Would you copy each line of the records that includes the word "ordered"?

Dataset entries:
Start of Block

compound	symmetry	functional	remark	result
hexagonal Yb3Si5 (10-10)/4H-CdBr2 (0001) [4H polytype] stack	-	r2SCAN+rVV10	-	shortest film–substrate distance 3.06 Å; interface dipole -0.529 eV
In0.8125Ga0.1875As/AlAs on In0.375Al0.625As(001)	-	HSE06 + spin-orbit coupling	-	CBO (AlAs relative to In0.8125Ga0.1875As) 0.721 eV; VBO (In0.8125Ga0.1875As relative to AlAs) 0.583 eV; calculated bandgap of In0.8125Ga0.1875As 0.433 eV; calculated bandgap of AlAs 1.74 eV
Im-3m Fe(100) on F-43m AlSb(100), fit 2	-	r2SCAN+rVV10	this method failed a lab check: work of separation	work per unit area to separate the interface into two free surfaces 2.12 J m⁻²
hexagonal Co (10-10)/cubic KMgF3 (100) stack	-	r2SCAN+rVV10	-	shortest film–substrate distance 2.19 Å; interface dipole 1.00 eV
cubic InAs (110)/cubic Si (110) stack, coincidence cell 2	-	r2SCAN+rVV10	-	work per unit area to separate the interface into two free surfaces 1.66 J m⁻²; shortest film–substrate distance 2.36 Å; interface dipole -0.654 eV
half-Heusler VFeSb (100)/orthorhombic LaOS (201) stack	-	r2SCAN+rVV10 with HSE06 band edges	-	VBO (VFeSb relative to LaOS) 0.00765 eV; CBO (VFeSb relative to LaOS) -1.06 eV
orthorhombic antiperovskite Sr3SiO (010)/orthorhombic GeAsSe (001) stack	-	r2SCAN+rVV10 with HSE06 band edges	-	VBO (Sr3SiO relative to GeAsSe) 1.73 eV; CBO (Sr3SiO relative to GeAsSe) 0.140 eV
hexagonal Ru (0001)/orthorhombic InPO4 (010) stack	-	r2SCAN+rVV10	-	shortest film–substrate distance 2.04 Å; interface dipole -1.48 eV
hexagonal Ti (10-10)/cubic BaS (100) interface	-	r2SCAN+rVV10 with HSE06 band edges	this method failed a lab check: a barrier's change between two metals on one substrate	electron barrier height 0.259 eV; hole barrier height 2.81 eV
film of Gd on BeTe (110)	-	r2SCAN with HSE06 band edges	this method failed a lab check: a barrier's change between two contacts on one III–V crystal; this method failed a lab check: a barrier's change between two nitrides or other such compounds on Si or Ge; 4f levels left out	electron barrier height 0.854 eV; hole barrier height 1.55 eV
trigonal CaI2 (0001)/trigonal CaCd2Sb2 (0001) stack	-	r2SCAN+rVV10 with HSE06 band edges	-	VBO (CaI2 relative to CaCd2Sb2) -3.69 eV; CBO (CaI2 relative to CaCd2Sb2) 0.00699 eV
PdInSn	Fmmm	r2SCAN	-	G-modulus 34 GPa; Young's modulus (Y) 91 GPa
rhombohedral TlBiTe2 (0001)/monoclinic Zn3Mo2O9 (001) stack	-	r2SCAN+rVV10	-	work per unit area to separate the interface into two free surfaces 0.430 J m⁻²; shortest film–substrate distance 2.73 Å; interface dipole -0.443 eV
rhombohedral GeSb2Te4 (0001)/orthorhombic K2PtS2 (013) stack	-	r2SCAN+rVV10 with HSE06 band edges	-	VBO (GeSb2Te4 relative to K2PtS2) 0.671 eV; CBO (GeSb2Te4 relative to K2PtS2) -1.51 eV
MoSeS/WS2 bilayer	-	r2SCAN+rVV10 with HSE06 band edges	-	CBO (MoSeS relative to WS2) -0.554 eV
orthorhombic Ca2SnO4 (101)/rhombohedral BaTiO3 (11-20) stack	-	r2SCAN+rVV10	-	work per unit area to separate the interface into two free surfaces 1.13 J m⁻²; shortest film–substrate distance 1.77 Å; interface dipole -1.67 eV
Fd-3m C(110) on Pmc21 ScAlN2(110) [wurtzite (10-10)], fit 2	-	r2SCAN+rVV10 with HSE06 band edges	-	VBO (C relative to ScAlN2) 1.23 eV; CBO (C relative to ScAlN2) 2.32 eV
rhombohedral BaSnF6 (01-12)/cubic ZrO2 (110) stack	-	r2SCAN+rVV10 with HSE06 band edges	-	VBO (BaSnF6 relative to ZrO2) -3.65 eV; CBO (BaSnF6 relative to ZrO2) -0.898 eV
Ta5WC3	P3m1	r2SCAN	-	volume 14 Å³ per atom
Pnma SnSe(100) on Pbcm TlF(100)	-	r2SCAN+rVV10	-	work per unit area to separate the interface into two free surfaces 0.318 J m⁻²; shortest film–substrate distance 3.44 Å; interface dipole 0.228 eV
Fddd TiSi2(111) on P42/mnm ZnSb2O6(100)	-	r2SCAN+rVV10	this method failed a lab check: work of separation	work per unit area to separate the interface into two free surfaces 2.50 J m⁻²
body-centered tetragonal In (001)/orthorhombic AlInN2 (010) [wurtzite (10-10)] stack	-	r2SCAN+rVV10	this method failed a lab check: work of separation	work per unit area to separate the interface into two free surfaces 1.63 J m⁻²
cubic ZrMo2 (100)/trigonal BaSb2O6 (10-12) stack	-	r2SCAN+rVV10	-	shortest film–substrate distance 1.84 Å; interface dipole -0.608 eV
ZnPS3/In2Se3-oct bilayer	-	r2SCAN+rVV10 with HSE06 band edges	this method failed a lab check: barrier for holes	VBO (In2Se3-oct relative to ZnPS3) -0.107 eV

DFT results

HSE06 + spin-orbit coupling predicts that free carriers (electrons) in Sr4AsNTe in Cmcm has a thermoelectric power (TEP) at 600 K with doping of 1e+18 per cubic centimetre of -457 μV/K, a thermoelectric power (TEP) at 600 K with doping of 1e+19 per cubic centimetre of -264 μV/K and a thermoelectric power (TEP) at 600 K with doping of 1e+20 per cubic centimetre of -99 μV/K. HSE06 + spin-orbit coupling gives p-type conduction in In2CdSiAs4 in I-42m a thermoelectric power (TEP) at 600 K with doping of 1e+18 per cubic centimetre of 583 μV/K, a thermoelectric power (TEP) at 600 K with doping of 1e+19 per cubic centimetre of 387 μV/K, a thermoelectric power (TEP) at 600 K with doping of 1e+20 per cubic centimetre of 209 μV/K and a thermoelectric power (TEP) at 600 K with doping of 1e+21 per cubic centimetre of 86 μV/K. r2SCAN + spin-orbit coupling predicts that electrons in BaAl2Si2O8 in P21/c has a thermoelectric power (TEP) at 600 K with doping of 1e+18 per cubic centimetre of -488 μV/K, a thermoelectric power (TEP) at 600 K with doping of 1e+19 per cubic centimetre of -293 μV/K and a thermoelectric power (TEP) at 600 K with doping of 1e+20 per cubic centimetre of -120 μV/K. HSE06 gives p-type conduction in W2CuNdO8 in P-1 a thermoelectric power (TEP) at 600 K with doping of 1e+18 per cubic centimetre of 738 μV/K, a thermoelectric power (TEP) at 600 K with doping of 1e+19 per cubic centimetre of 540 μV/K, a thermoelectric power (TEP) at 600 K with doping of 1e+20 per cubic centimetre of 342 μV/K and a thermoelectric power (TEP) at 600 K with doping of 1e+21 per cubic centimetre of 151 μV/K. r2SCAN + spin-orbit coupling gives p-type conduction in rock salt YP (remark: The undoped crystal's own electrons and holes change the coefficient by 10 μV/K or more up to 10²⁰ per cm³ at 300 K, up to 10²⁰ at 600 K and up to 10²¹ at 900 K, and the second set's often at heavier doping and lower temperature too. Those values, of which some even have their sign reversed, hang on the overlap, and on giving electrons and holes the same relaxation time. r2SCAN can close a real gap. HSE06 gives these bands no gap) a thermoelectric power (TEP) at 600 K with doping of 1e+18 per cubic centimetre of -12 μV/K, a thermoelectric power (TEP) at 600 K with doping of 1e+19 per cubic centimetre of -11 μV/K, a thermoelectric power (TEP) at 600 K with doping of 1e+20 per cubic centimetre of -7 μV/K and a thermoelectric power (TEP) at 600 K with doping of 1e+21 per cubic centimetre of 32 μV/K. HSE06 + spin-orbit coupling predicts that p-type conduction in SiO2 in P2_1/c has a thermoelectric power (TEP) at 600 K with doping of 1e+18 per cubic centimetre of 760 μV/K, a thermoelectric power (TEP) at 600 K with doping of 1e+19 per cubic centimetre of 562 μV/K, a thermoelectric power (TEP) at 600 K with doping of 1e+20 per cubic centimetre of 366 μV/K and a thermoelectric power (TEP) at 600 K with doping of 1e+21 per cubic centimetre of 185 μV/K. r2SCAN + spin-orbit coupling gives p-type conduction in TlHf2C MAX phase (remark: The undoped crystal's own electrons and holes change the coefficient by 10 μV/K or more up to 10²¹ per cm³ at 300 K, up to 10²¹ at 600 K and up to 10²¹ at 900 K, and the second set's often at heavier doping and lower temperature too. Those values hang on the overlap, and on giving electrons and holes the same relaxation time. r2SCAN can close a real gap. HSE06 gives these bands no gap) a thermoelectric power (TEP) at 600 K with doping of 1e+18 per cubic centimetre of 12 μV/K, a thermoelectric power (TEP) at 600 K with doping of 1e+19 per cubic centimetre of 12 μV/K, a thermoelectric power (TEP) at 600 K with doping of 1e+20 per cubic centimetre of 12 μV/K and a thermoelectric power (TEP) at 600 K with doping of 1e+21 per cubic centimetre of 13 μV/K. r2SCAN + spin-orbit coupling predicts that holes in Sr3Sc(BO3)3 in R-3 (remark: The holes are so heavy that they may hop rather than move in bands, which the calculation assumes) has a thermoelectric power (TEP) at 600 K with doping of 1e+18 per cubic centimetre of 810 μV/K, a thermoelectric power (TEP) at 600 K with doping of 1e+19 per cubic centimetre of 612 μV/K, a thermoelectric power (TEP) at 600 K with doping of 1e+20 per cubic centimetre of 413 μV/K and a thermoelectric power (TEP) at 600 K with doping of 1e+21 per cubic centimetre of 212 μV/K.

End of Block
Start of Block

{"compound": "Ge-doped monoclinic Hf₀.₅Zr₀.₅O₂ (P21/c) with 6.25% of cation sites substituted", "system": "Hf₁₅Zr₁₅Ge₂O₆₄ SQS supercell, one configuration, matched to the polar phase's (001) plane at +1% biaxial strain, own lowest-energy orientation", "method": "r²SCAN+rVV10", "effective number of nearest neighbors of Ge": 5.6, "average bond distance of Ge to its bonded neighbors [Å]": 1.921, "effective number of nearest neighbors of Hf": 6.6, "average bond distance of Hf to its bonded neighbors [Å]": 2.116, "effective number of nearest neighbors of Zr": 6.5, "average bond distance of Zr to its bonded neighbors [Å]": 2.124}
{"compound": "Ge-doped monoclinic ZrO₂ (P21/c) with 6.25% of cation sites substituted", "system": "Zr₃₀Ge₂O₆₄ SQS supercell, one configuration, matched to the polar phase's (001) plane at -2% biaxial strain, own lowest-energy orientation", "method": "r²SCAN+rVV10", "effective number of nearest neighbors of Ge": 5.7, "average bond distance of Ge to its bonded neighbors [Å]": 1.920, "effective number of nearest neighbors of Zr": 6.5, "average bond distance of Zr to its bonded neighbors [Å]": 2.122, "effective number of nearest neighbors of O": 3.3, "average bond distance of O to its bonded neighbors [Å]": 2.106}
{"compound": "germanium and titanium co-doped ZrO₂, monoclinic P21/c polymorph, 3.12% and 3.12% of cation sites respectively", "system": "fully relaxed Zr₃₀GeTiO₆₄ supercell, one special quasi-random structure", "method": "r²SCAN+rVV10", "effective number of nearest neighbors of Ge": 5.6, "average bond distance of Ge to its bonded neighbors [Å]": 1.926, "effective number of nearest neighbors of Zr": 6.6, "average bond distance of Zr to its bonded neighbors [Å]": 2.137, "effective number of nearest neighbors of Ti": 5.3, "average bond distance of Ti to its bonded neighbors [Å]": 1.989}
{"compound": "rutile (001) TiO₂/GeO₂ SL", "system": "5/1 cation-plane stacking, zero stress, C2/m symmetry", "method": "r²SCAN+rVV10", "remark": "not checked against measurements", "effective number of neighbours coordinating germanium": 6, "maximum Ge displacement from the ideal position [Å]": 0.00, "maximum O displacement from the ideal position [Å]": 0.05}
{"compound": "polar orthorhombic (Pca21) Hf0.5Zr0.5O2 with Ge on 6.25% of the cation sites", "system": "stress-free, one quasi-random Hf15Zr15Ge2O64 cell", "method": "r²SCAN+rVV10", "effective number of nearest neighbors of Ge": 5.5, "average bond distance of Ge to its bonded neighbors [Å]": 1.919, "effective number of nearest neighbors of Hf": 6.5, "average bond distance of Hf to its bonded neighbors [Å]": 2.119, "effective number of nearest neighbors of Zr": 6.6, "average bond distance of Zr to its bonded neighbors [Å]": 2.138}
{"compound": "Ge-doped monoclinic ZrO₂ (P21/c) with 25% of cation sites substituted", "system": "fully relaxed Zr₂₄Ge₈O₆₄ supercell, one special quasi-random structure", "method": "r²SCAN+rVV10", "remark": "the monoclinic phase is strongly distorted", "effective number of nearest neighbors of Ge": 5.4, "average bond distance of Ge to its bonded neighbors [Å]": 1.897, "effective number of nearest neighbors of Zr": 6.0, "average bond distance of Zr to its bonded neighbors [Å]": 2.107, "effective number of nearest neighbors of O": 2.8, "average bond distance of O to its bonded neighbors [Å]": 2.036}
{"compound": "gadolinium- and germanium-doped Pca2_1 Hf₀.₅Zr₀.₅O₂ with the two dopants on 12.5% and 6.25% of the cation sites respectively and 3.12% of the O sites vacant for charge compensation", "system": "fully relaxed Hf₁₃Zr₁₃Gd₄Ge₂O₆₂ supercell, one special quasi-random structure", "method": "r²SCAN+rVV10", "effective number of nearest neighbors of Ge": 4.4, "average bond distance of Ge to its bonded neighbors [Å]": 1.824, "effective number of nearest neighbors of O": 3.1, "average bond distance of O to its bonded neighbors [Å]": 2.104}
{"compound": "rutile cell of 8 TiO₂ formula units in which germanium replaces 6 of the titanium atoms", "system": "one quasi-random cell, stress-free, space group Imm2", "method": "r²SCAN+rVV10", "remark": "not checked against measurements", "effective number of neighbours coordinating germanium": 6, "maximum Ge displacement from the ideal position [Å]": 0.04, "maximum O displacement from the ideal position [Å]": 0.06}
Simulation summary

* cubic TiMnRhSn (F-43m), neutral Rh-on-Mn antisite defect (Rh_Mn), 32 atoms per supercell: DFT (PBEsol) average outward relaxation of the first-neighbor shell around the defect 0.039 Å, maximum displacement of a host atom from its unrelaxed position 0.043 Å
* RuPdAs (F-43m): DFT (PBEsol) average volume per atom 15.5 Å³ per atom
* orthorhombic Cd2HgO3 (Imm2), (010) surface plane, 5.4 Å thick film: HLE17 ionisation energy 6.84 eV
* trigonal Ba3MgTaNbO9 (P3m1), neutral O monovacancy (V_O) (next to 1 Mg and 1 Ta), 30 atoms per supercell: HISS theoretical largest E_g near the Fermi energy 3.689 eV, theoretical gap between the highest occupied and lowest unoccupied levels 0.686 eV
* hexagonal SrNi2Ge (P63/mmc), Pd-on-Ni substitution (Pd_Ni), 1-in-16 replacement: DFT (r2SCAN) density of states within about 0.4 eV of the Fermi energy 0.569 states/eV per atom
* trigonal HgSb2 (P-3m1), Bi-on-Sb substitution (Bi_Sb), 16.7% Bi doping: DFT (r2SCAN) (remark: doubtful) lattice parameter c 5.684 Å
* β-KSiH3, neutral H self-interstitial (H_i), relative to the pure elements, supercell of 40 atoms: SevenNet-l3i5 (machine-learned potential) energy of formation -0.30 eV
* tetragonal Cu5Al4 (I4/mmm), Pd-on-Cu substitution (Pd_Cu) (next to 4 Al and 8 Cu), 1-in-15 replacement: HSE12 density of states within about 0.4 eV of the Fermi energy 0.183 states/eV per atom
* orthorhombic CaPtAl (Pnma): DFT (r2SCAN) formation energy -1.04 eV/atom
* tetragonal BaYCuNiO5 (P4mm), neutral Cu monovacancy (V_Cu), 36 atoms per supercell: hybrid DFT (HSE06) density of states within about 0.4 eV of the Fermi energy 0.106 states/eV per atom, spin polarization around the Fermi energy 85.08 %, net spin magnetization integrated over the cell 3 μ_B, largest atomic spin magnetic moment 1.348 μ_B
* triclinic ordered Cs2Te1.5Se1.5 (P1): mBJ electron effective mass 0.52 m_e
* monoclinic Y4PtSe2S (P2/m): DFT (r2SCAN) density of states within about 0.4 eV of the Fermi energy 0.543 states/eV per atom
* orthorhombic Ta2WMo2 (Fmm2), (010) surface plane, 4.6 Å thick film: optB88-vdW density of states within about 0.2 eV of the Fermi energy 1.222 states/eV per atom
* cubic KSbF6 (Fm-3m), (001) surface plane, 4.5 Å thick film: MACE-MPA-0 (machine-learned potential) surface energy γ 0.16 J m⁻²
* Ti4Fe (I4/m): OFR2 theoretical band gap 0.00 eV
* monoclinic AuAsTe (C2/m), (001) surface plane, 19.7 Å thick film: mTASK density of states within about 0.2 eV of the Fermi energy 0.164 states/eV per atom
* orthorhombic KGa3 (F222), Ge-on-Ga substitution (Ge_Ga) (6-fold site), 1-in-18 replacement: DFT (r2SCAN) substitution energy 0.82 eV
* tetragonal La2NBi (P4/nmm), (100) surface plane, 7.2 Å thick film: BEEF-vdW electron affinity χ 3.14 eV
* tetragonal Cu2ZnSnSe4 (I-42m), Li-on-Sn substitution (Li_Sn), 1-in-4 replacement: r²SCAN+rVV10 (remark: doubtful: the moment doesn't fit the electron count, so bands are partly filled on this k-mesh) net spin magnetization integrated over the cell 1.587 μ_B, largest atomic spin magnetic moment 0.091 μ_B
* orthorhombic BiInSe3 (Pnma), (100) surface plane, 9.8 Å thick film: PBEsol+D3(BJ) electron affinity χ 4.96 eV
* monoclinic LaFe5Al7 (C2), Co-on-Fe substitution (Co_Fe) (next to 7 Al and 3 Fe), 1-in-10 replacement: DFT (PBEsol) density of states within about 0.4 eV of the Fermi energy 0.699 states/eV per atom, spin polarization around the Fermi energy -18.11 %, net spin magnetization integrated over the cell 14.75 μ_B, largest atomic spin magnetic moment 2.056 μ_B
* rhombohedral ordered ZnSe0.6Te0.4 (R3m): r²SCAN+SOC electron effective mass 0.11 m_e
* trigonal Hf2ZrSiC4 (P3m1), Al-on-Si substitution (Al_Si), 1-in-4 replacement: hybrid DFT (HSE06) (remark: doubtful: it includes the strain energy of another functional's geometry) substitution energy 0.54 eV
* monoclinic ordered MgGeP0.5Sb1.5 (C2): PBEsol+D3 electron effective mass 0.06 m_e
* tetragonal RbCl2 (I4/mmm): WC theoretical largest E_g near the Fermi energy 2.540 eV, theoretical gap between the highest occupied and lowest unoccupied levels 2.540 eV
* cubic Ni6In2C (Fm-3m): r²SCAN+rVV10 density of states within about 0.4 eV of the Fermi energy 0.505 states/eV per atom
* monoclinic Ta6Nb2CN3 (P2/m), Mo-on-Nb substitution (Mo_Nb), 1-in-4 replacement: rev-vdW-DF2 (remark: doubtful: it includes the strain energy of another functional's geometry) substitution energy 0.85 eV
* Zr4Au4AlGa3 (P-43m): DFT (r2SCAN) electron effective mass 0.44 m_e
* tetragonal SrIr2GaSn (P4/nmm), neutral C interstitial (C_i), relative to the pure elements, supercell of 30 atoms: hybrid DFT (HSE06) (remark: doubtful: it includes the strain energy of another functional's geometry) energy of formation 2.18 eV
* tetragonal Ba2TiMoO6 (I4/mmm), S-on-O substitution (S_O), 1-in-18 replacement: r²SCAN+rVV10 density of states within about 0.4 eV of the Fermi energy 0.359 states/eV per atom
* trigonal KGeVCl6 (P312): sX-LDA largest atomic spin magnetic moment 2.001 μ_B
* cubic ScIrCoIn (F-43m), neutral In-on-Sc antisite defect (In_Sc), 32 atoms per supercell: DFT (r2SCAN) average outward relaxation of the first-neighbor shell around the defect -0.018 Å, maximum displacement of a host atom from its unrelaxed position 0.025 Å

End of Block
Start of Block

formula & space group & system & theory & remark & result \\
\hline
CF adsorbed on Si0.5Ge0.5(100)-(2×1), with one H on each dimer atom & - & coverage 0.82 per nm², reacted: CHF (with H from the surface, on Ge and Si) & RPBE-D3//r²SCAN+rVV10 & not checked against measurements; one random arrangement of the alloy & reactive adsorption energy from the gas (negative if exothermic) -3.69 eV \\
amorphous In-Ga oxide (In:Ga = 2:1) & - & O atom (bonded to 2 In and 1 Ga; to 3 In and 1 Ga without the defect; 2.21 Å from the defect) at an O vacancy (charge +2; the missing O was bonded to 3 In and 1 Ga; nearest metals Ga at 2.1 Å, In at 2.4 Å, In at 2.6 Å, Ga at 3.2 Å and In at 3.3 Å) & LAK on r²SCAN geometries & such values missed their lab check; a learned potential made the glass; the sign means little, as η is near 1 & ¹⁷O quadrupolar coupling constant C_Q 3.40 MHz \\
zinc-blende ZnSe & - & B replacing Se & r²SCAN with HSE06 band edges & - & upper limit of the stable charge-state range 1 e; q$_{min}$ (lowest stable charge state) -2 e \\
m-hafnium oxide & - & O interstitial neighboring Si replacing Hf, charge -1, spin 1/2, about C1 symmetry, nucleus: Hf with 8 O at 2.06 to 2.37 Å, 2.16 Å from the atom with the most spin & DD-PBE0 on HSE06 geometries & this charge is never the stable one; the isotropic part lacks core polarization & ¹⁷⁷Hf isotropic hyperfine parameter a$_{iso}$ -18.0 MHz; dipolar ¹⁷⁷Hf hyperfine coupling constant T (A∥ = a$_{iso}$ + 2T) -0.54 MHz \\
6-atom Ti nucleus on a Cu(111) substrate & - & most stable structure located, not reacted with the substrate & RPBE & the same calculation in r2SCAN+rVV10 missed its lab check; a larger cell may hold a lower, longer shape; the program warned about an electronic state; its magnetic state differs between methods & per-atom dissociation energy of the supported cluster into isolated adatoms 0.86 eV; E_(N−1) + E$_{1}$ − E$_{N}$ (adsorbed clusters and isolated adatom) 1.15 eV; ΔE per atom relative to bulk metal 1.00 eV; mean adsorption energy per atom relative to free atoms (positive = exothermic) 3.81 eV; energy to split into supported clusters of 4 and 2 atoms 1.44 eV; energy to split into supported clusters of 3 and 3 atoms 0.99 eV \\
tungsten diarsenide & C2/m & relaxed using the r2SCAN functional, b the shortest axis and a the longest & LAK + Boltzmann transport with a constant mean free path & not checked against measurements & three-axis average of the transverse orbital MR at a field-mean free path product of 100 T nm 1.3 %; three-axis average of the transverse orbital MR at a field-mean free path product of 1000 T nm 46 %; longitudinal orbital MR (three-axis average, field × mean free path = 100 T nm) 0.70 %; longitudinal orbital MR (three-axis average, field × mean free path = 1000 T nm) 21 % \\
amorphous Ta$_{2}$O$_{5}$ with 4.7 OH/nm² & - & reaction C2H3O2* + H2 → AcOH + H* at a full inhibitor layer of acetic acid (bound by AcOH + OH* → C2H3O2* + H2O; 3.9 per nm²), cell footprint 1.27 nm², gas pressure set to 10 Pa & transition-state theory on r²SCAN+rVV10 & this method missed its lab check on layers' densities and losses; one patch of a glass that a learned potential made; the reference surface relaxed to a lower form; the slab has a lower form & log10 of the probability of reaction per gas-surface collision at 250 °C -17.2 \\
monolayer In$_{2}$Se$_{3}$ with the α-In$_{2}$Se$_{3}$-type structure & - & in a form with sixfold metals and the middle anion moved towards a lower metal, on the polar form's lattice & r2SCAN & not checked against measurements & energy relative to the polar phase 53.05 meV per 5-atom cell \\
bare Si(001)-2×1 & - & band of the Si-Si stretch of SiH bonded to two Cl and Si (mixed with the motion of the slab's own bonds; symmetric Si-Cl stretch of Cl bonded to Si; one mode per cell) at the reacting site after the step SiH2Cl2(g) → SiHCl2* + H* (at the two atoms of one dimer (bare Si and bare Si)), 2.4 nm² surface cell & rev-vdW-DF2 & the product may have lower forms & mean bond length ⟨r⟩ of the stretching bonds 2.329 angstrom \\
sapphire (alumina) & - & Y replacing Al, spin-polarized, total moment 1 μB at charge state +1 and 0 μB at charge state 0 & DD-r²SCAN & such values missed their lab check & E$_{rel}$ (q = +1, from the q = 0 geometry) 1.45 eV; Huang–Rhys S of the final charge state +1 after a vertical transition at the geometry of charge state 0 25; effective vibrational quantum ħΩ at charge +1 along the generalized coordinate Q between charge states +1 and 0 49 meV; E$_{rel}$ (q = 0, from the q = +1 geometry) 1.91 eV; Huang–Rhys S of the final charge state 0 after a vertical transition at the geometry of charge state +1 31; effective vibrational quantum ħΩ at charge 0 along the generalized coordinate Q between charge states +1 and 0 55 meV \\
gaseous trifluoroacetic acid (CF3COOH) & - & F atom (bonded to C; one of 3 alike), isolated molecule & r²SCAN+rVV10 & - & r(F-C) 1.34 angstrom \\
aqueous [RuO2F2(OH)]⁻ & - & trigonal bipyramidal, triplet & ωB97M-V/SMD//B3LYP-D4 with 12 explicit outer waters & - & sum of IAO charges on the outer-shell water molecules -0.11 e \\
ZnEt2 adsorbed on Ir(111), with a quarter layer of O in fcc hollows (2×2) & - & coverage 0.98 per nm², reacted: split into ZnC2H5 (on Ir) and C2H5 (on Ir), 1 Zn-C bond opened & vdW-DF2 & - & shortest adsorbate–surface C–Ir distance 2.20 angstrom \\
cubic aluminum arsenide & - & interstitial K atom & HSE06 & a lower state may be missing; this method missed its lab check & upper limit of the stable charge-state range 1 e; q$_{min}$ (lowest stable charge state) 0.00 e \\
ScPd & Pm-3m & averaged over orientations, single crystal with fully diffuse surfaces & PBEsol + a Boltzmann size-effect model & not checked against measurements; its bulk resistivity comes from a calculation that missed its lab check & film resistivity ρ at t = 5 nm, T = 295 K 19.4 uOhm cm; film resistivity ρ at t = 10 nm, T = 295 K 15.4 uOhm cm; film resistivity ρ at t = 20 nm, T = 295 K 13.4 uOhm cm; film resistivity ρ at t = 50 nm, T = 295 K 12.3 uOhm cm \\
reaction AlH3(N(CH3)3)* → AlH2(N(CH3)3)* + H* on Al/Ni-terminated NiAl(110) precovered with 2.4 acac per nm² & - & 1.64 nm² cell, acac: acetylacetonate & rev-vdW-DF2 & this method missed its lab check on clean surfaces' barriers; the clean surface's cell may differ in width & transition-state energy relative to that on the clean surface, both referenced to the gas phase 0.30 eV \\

End of Block

Problem solution.
* triclinic ordered Cs2Te1.5Se1.5 (P1): mBJ electron effective mass 0.52 m_e
* rhombohedral ordered ZnSe0.6Te0.4 (R3m): r²SCAN+SOC electron effective mass 0.11 m_e
* monoclinic ordered MgGeP0.5Sb1.5 (C2): PBEsol+D3 electron effective mass 0.06 m_e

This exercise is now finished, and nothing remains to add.